**Exercise aim:**
Every line below between the line holding "DFT-r2SCAN run on hexagonal intermetallic Zr3Rh2PdZn3" and the line holding "DFT-r2SCAN run on DyAl", inclusive, should be repeated exactly, and all other lines omitted.

☆ ☆ ☆ ☆ ☆

DFT results

DFT-r2SCAN run on rhombohedral hafnium indium nitride Hf2InN (R3m, No. 160) finished: unscreened free-carrier plasma energy ħω_p = 4.07 eV, smallest principal Drude plasma energy ħω_p = 3.17 eV, lowest plasmon excitation energy = 14.41 eV, fraction of incident sunlight absorbed by an opaque specimen = 47 %, luminous transmittance of a 10 nm thick film = 24 %, bandwidth of hyperbolic dispersion = 0.00 eV
DFT-r2SCAN run on rhombohedral intermetallic Zn6Ga (R-3, No. 148) finished: unscreened free-carrier plasma energy ħω_p = 7.30 eV, smallest principal Drude plasma energy ħω_p = 6.91 eV, lowest plasmon excitation energy = 12.05 eV, −Re(ε)/Im(ε) at a wavelength of 633 nm = 0.73, fraction of incident sunlight absorbed by an opaque specimen = 19 %, luminous transmittance of a 10 nm thick film = 8 %
DFT-r2SCAN run on TaW8Mo3 (C2/m) finished: unscreened free-carrier plasma energy ħω_p = 6.82 eV, smallest principal Drude plasma energy ħω_p = 6.71 eV, lowest plasmon excitation energy = 10.53 eV, fraction of incident sunlight absorbed by an opaque specimen = 37 %, luminous transmittance of a 10 nm thick film = 17 %, bandwidth of hyperbolic dispersion = 0.00 eV
DFT-r2SCAN run on Pd7ZnAs2 (I4/mmm) finished: unscreened free-carrier plasma energy ħω_p = 4.67 eV, smallest principal Drude plasma energy ħω_p = 4.30 eV, −Re(ε)/Im(ε) at a wavelength of 633 nm = 0.39, fraction of incident sunlight absorbed by an opaque specimen = 38 %, luminous transmittance of a 10 nm thick film = 28 %, bandwidth of hyperbolic dispersion = 0.00 eV
DFT-r2SCAN run on tetragonal intermetallic Y2Ag3 (I4/mmm, No. 139) finished: unscreened free-carrier plasma energy ħω_p = 4.29 eV, smallest principal Drude plasma energy ħω_p = 4.08 eV, lowest plasmon excitation energy = 11.02 eV, −Re(ε)/Im(ε) at a wavelength of 633 nm = 0.26, fraction of incident sunlight absorbed by an opaque specimen = 45 %, luminous transmittance of a 10 nm thick film = 38 %
DFT-r2SCAN run on trigonal ordered Sr0.25Ca0.75Zn2 (P3m1, No. 156) finished: unscreened free-carrier plasma energy ħω_p = 4.23 eV, smallest principal Drude plasma energy ħω_p = 3.54 eV, lowest plasmon excitation energy = 11.26 eV, −Re(ε)/Im(ε) at a wavelength of 633 nm = 0.62, fraction of incident sunlight absorbed by an opaque specimen = 31 %, luminous transmittance of a 10 nm thick film = 24 %
r²SCAN+rVV10 run on hexagonal Pd2SbTe2 (P63/mmc, No. 194) finished: unscreened free-carrier plasma energy ħω_p = 4.66 eV, smallest principal Drude plasma energy ħω_p = 4.57 eV, lowest plasmon excitation energy = 17.25 eV, −Re(ε)/Im(ε) at a wavelength of 633 nm = 0.36, fraction of incident sunlight absorbed by an opaque specimen = 31 %, luminous transmittance of a 10 nm thick film = 20 %
DFT-r2SCAN run on rhombohedral intermetallic IrPd2Sn4 (R-3m, No. 166) finished: unscreened free-carrier plasma energy ħω_p = 6.04 eV, smallest principal Drude plasma energy ħω_p = 4.30 eV, lowest plasmon excitation energy = 14.52 eV, fraction of incident sunlight absorbed by an opaque specimen = 38 %, luminous transmittance of a 10 nm thick film = 21 %, bandwidth of hyperbolic dispersion = 0.00 eV
DFT-r2SCAN run on BaAuAl2 (R-3m) finished: unscreened free-carrier plasma energy ħω_p = 4.28 eV, smallest principal Drude plasma energy ħω_p = 2.78 eV, lowest plasmon excitation energy = 10.75 eV, −Re(ε)/Im(ε) at a wavelength of 633 nm = 0.04, fraction of incident sunlight absorbed by an opaque specimen = 51 %, luminous transmittance of a 10 nm thick film = 49 %
DFT-r2SCAN run on TiAuZn (P-62m) finished: unscreened free-carrier plasma energy ħω_p = 2.61 eV, smallest principal Drude plasma energy ħω_p = 1.35 eV, lowest plasmon excitation energy = 13.05 eV, −Re(ε)/Im(ε) at a wavelength of 633 nm = 0.14, fraction of incident sunlight absorbed by an opaque specimen = 41 %, luminous transmittance of a 10 nm thick film = 20 %
DFT-r2SCAN run on cubic intermetallic W3Al (Pm-3n, No. 223) finished: unscreened free-carrier plasma energy ħω_p = 4.75 eV, lowest plasmon excitation energy = 22.51 eV, fraction of incident sunlight absorbed by an opaque specimen = 42 %, luminous transmittance of a 10 nm thick film = 14 %, absorptive part ε2 of the interband dielectric function averaged from 800 to 2500 nm = 32
DFT-r2SCAN run on hexagonal intermetallic Ca3AuGa3Sn2 (P-62m, No. 189) finished: unscreened free-carrier plasma energy ħω_p = 3.17 eV, smallest principal Drude plasma energy ħω_p = 2.97 eV, lowest plasmon excitation energy = 13.28 eV, −Re(ε)/Im(ε) at a wavelength of 633 nm = 0.08, fraction of incident sunlight absorbed by an opaque specimen = 39 %, luminous transmittance of a 10 nm thick film = 16 %
DFT-r2SCAN run on orthorhombic intermetallic CaMg2Ni (Cmcm, No. 63) finished: unscreened free-carrier plasma energy ħω_p = 4.87 eV, smallest principal Drude plasma energy ħω_p = 4.11 eV, lowest plasmon excitation energy = 10.51 eV, −Re(ε)/Im(ε) at a wavelength of 633 nm = 0.66, fraction of incident sunlight absorbed by an opaque specimen = 29 %, luminous transmittance of a 10 nm thick film = 29 %
DFT-r2SCAN run on hexagonal intermetallic Zr3Rh2PdZn3 (P-62m, No. 189) finished: unscreened free-carrier plasma energy ħω_p = 3.41 eV, smallest principal Drude plasma energy ħω_p = 2.88 eV, lowest plasmon excitation energy = 13.47 eV, fraction of incident sunlight absorbed by an opaque specimen = 40 %, luminous transmittance of a 10 nm thick film = 21 %, bandwidth of hyperbolic dispersion = 0.00 eV
DFT-r2SCAN run on DyAl (Pm-3m) finished: unscreened free-carrier plasma energy ħω_p = 3.89 eV, lowest plasmon excitation energy = 13.85 eV, interband absorption onset energy = 0.47 eV, −Re(ε)/Im(ε) at a wavelength of 633 nm = 0.03, fraction of incident sunlight absorbed by an opaque specimen = 41 %, luminous transmittance of a 10 nm thick film = 15 %
DFT-r2SCAN run on tetragonal TaNbSi2Sb2 (P4mm, No. 99) finished: unscreened free-carrier plasma energy ħω_p = 2.41 eV, smallest principal Drude plasma energy ħω_p = 2.31 eV, lowest plasmon excitation energy = 19.17 eV, fraction of incident sunlight absorbed by an opaque specimen = 52 %, luminous transmittance of a 10 nm thick film = 20 %, bandwidth of hyperbolic dispersion = 0.00 eV
DFT-r2SCAN run on tetragonal intermetallic La2MgSn (P4/mmm, No. 123) finished: unscreened free-carrier plasma energy ħω_p = 3.06 eV, smallest principal Drude plasma energy ħω_p = 2.84 eV, lowest plasmon excitation energy = 11.71 eV, −Re(ε)/Im(ε) at a wavelength of 633 nm = 0.09, fraction of incident sunlight absorbed by an opaque specimen = 43 %, luminous transmittance of a 10 nm thick film = 26 %
DFT-r2SCAN run on orthorhombic intermetallic Ba3Ag3Zn8 (Immm, No. 71) finished: unscreened free-carrier plasma energy ħω_p = 3.75 eV, smallest principal Drude plasma energy ħω_p = 2.71 eV, lowest plasmon excitation energy = 8.84 eV, −Re(ε)/Im(ε) at a wavelength of 633 nm = 0.43, fraction of incident sunlight absorbed by an opaque specimen = 38 %, luminous transmittance of a 10 nm thick film = 32 %
DFT-r2SCAN run on orthorhombic intermetallic Au7In2Bi (Cmmm, No. 65) finished: unscreened free-carrier plasma energy ħω_p = 5.13 eV, smallest principal Drude plasma energy ħω_p = 4.79 eV, lowest plasmon excitation energy = 8.64 eV, −Re(ε)/Im(ε) at a wavelength of 633 nm = 0.78, fraction of incident sunlight absorbed by an opaque specimen = 27 %, luminous transmittance of a 10 nm thick film = 24 %
DFT-r2SCAN run on cubic intermetallic Ti3Mo (Fm-3m, No. 225) finished: unscreened free-carrier plasma energy ħω_p = 6.01 eV, lowest plasmon excitation energy = 9.80 eV, −Re(ε)/Im(ε) at a wavelength of 633 nm = 0.03, fraction of incident sunlight absorbed by an opaque specimen = 40 %, luminous transmittance of a 10 nm thick film = 24 %, absorptive part ε2 of the interband dielectric function averaged from 800 to 2500 nm = 23
DFT-r2SCAN run on tetragonal intermetallic WMoCr (I4mm, No. 107) finished: unscreened free-carrier plasma energy ħω_p = 5.10 eV, lowest plasmon excitation energy = 10.81 eV, fraction of incident sunlight absorbed by an opaque specimen = 35 %, luminous transmittance of a 10 nm thick film = 13 %, bandwidth of hyperbolic dispersion = 0.00 eV, absorptive part ε2 of the interband dielectric function averaged from 800 to 2500 nm = 66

☆ ☆ ☆ ☆ ☆

**Answer area:**
DFT-r2SCAN run on hexagonal intermetallic Zr3Rh2PdZn3 (P-62m, No. 189) finished: unscreened free-carrier plasma energy ħω_p = 3.41 eV, smallest principal Drude plasma energy ħω_p = 2.88 eV, lowest plasmon excitation energy = 13.47 eV, fraction of incident sunlight absorbed by an opaque specimen = 40 %, luminous transmittance of a 10 nm thick film = 21 %, bandwidth of hyperbolic dispersion = 0.00 eV
DFT-r2SCAN run on DyAl (Pm-3m) finished: unscreened free-carrier plasma energy ħω_p = 3.89 eV, lowest plasmon excitation energy = 13.85 eV, interband absorption onset energy = 0.47 eV, −Re(ε)/Im(ε) at a wavelength of 633 nm = 0.03, fraction of incident sunlight absorbed by an opaque specimen = 41 %, luminous transmittance of a 10 nm thick film = 15 %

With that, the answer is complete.